- **WHAT YOU NEED TO DO**: Could you return every line of the records below that contains the word "next"?

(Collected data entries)

==================================================

Estimated by a model fitted to DFT

Tl (0001) deposited on HfSi₂ (101) (C49 type) / ML-estimated r²SCAN+rVV10 (remark: this method has passed no lab check, and failed one on pairs that react) / work of separation W_sep 1.31 J/m²
Rh₂P (111) on a Ti₃O (0001) substrate / ML-estimated r²SCAN+rVV10 / work of separation W_sep 4.47 J/m²
V₅Si₃ (100) on a MnF₂ (110) substrate / ML-estimated r²SCAN+rVV10 (remark: this method failed a lab check: work of separation) / work of separation W_sep 1.96 J/m²
NbSi₂ (0001) on a PrMg₂ (111) substrate / ML-estimated r²SCAN+rVV10 / work of separation W_sep 2.59 J/m²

Estimated by a model fitted to DFT

Q: What does ML-HSE06 give for Te on C's site next to a vacancy of C in 3C-SiC?
A: The energy released by the reaction Te_C(+2) + v_C(0) → Te_C–v_C(+2) is 1.7 eV.

Task: estimate the surrogate HSE06 result for a Se atom occupying an O site beside a Nb atom occupying a Zr site in zircon, ZrSiO4.
Answer: binding energy at E_F = mid-gap 0.3 eV

Task: estimate the ML-HSE06 result for Al on Hf's site next to a vacancy of Hf in monoclinic HfO2.
Answer: binding energy (positive if they attract) (Al_Hf(-1) + v_Hf(-4) → Al_Hf–v_Hf(-5)) -0.01 eV

Task: estimate the ML-HSE06 result for the Ge_In-P_i pair in ZB InP.
Answer: binding energy (positive if they attract) (Ge_In(+1) + P_i(-1) → Ge_In–P_i(0)) 1.03 eV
The following values are all machine-learning estimates of the named functional's results, rather than calculations or measurements. Some random noise has been added.

For an interstitial Mn atom immediately neighbouring an extra Ni atom between lattice sites in fluorite CaF2, the ML-predicted HSE06 binding energy (energy released when two neutral defects form a neutral pair) is 0.4 eV.
Going by ML-predicted r2SCAN+rVV10, the relaxed film-substrate work of separation for the Au(111)/Nb-ended NbB2(0001) (aluminium diboride structure) boundary decorated with 13.0 atoms/nm² of F (remark: this method has passed no lab check, and failed one on pairs that react) should be about 0.3 J/m2.
With exchange and correlation described by ML-predicted r2SCAN, the segregation energy (final minus initial energy as the dopant leaves the semiconductor interior for the best interface site) for Ga substituting for Si in the interfacial region of Ti5Si3/SiGe(001) (remark: an idealized interface) is -0.5 eV.
For a system consisting of the Nb interstitial and Mo substituting for Ce in adjacent positions in the CeO2 lattice, the ML-predicted HSE06 neutral-pair binding energy is about 1.6 eV.

Machine-learning estimates, not calculations

{"compound": "rhombohedral LiO3Ta", "system": "O-vacancy-assisted migration of O-site Te, charge state 0", "method": "ML-predicted r²SCAN", "migration barrier [eV]": 3.68}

==================================================

- **ANSWER SPACE**:
Q: What does ML-HSE06 give for Te on C's site next to a vacancy of C in 3C-SiC?
Task: estimate the ML-HSE06 result for Al on Hf's site next to a vacancy of Hf in monoclinic HfO2.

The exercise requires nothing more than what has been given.